## What is required
There is a line below that contains "Ti 7.456 5.799 8.112". Please reproduce it and all following lines exactly, through the final one.
Segment Start: Exercise data
C 1.22 0.799 17.618
C 0.421 8.658 17.79
H 9.683 0.372 18.641
H 0.865 0.762 18.64
O 0.576 7.879 18.614

A slab (C9H10N52O3RuTi52), relaxed in r2SCAN+rVV10 with the first 52 atoms held:
127
Lattice="10.77 0 0 0 10.77 0 0 0 27.5" pbc="T T F"
N 0 0 6
Ti 2.071 0.414 6
N 4.142 0.828 6
Ti 6.214 1.243 6
N 8.285 1.657 6
Ti 10.356 2.071 6
N 1.657 2.485 6
Ti 3.728 2.9 6
N 5.799 3.314 6
Ti 7.87 3.728 6
N 9.942 4.142 6
Ti 1.243 4.557 6
N 3.314 4.971 6
Ti 5.385 5.385 6
N 7.456 5.799 6
Ti 9.527 6.214 6
N 0.828 6.628 6
Ti 2.9 7.042 6
N 4.971 7.456 6
Ti 7.042 7.87 6
N 9.113 8.285 6
Ti 0.414 8.699 6
N 2.485 9.113 6
Ti 4.557 9.527 6
N 6.628 9.942 6
Ti 8.699 10.356 6
Ti 0 0 8.112
N 2.071 0.414 8.112
Ti 4.142 0.828 8.112
N 6.214 1.243 8.112
Ti 8.285 1.657 8.112
N 10.356 2.071 8.112
Ti 1.657 2.485 8.112
N 3.728 2.9 8.112
Ti 5.799 3.314 8.112
N 7.87 3.728 8.112
Ti 9.942 4.142 8.112
N 1.243 4.557 8.112
Ti 3.314 4.971 8.112
N 5.385 5.385 8.112
Ti 7.456 5.799 8.112
N 9.527 6.214 8.112
Ti 0.828 6.628 8.112
N 2.9 7.042 8.112
Ti 4.971 7.456 8.112
N 7.042 7.87 8.112
Ti 9.113 8.285 8.112
N 0.414 8.699 8.112
Ti 2.485 9.113 8.112
N 4.557 9.527 8.112
Ti 6.628 9.942 8.112
N 8.699 10.356 8.112
N 10.767 0.001 10.244
Ti 2.096 0.412 10.228
N 4.149 0.826 10.245
Ti 6.224 1.209 10.245
Ti 10.356 2.064 10.224
N 1.662 2.483 10.24
Ti 3.74 2.878 10.235
N 5.805 3.306 10.242
Ti 7.872 3.718 10.223
N 9.942 4.145 10.239
Ti 1.244 4.556 10.226
N 3.315 4.967 10.239
Ti 5.385 5.384 10.219
N 7.453 5.805 10.242
Ti 9.519 6.231 10.231
N 0.822 6.63 10.239
Ti 2.889 7.046 10.219
N 4.969 7.457 10.242
Ti 7.044 7.911 10.229
N 9.107 8.29 10.244
Ti 0.382 8.701 10.233
N 2.486 9.113 10.242
Ti 4.594 9.544 10.226
Ti 8.66 10.353 10.243
N 8.289 1.658 10.252
N 6.628 9.943 10.289
Ti 0.014 0.003 12.231
Ti 1.666 2.485 12.234
Ti 5.794 3.325 12.232
Ti 9.95 4.147 12.23
Ti 3.307 4.969 12.231
Ti 7.46 5.79 12.228
Ti 0.82 6.631 12.235
Ti 4.964 7.446 12.225
Ti 2.475 9.105 12.228
Ti 4.149 0.813 12.333
N 6.246 1.289 12.322
Ti 8.302 1.679 12.287
N 7.005 7.829 12.317
Ti 9.093 8.289 12.33
N 4.528 9.476 12.315
N 8.731 10.402 12.322
N 2.069 0.409 12.369
N 10.375 2.081 12.367
N 3.732 2.906 12.378
N 7.874 3.746 12.368
N 1.244 4.557 12.387
N 5.38 5.38 12.387
N 9.523 6.208 12.37
N 2.89 7.035 12.387
N 0.417 8.702 12.376
Ti 6.614 9.933 12.711
C 5.41 0.03 14.434
O 4.343 0.623 14.455
O 8.853 8.389 14.46
C 7.899 9.146 14.454
O 8.399 1.827 14.781
C 7.813 0.948 15.284
H 5.804 6.808 15.581
H 4.044 7.97 15.581
Ru 6.788 10.179 15.631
Segment End: Exercise data
## Response to the exercise
Ti 7.456 5.799 8.112
N 9.527 6.214 8.112
Ti 0.828 6.628 8.112
N 2.9 7.042 8.112
Ti 4.971 7.456 8.112
N 7.042 7.87 8.112
Ti 9.113 8.285 8.112
N 0.414 8.699 8.112
Ti 2.485 9.113 8.112
N 4.557 9.527 8.112
Ti 6.628 9.942 8.112
N 8.699 10.356 8.112
N 10.767 0.001 10.244
Ti 2.096 0.412 10.228
N 4.149 0.826 10.245
Ti 6.224 1.209 10.245
Ti 10.356 2.064 10.224
N 1.662 2.483 10.24
Ti 3.74 2.878 10.235
N 5.805 3.306 10.242
Ti 7.872 3.718 10.223
N 9.942 4.145 10.239
Ti 1.244 4.556 10.226
N 3.315 4.967 10.239
Ti 5.385 5.384 10.219
N 7.453 5.805 10.242
Ti 9.519 6.231 10.231
N 0.822 6.63 10.239
Ti 2.889 7.046 10.219
N 4.969 7.457 10.242
Ti 7.044 7.911 10.229
N 9.107 8.29 10.244
Ti 0.382 8.701 10.233
N 2.486 9.113 10.242
Ti 4.594 9.544 10.226
Ti 8.66 10.353 10.243
N 8.289 1.658 10.252
N 6.628 9.943 10.289
Ti 0.014 0.003 12.231
Ti 1.666 2.485 12.234
Ti 5.794 3.325 12.232
Ti 9.95 4.147 12.23
Ti 3.307 4.969 12.231
Ti 7.46 5.79 12.228
Ti 0.82 6.631 12.235
Ti 4.964 7.446 12.225
Ti 2.475 9.105 12.228
Ti 4.149 0.813 12.333
N 6.246 1.289 12.322
Ti 8.302 1.679 12.287
N 7.005 7.829 12.317
Ti 9.093 8.289 12.33
N 4.528 9.476 12.315
N 8.731 10.402 12.322
N 2.069 0.409 12.369
N 10.375 2.081 12.367
N 3.732 2.906 12.378
N 7.874 3.746 12.368
N 1.244 4.557 12.387
N 5.38 5.38 12.387
N 9.523 6.208 12.37
N 2.89 7.035 12.387
N 0.417 8.702 12.376
Ti 6.614 9.933 12.711
C 5.41 0.03 14.434
O 4.343 0.623 14.455
O 8.853 8.389 14.46
C 7.899 9.146 14.454
O 8.399 1.827 14.781
C 7.813 0.948 15.284
H 5.804 6.808 15.581
H 4.044 7.97 15.581
Ru 6.788 10.179 15.631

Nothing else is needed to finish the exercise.